▶ **EXERCISE DESCRIPTION**:
An exact reproduction of all entries is expected.

▶ **MATERIAL SUPPLIED**:
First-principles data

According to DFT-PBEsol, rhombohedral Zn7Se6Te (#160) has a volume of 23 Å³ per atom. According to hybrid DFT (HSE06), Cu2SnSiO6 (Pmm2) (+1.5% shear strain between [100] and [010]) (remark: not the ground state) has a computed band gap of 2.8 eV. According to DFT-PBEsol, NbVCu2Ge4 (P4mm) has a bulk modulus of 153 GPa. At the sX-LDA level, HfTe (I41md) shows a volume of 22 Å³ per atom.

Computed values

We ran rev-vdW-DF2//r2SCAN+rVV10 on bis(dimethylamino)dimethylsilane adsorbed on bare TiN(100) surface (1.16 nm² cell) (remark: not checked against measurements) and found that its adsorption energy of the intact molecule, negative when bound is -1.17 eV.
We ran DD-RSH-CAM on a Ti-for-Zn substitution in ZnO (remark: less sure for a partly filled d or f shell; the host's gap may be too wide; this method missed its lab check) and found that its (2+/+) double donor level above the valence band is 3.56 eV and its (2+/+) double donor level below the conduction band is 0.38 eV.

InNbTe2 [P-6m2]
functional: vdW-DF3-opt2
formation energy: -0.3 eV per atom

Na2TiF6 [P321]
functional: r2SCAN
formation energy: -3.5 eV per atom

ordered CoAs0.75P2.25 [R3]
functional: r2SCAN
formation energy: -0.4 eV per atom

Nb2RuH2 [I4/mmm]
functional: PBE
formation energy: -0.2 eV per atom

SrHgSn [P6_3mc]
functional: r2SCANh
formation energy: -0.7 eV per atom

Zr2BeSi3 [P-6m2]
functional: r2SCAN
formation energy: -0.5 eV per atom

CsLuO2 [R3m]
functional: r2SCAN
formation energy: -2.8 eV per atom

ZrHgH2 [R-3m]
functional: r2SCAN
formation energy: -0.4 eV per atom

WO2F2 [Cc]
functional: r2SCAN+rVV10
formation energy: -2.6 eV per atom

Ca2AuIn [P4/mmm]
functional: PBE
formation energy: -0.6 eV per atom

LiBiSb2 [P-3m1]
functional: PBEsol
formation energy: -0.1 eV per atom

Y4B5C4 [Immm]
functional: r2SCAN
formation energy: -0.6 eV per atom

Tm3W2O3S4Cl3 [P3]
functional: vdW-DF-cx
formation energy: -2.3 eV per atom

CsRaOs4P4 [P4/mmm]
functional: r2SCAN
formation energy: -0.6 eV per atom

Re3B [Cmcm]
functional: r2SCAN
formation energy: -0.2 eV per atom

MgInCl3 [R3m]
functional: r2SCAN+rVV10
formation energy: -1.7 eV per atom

▶ **SOLVED PROBLEM**:
First-principles data

According to DFT-PBEsol, rhombohedral Zn7Se6Te (#160) has a volume of 23 Å³ per atom. According to hybrid DFT (HSE06), Cu2SnSiO6 (Pmm2) (+1.5% shear strain between [100] and [010]) (remark: not the ground state) has a computed band gap of 2.8 eV. According to DFT-PBEsol, NbVCu2Ge4 (P4mm) has a bulk modulus of 153 GPa. At the sX-LDA level, HfTe (I41md) shows a volume of 22 Å³ per atom.

Computed values

We ran rev-vdW-DF2//r2SCAN+rVV10 on bis(dimethylamino)dimethylsilane adsorbed on bare TiN(100) surface (1.16 nm² cell) (remark: not checked against measurements) and found that its adsorption energy of the intact molecule, negative when bound is -1.17 eV.
We ran DD-RSH-CAM on a Ti-for-Zn substitution in ZnO (remark: less sure for a partly filled d or f shell; the host's gap may be too wide; this method missed its lab check) and found that its (2+/+) double donor level above the valence band is 3.56 eV and its (2+/+) double donor level below the conduction band is 0.38 eV.

InNbTe2 [P-6m2]
functional: vdW-DF3-opt2
formation energy: -0.3 eV per atom

Na2TiF6 [P321]
functional: r2SCAN
formation energy: -3.5 eV per atom

ordered CoAs0.75P2.25 [R3]
functional: r2SCAN
formation energy: -0.4 eV per atom

Nb2RuH2 [I4/mmm]
functional: PBE
formation energy: -0.2 eV per atom

SrHgSn [P6_3mc]
functional: r2SCANh
formation energy: -0.7 eV per atom

Zr2BeSi3 [P-6m2]
functional: r2SCAN
formation energy: -0.5 eV per atom

CsLuO2 [R3m]
functional: r2SCAN
formation energy: -2.8 eV per atom

ZrHgH2 [R-3m]
functional: r2SCAN
formation energy: -0.4 eV per atom

WO2F2 [Cc]
functional: r2SCAN+rVV10
formation energy: -2.6 eV per atom

Ca2AuIn [P4/mmm]
functional: PBE
formation energy: -0.6 eV per atom

LiBiSb2 [P-3m1]
functional: PBEsol
formation energy: -0.1 eV per atom

Y4B5C4 [Immm]
functional: r2SCAN
formation energy: -0.6 eV per atom

Tm3W2O3S4Cl3 [P3]
functional: vdW-DF-cx
formation energy: -2.3 eV per atom

CsRaOs4P4 [P4/mmm]
functional: r2SCAN
formation energy: -0.6 eV per atom

Re3B [Cmcm]
functional: r2SCAN
formation energy: -0.2 eV per atom

MgInCl3 [R3m]
functional: r2SCAN+rVV10
formation energy: -1.7 eV per atom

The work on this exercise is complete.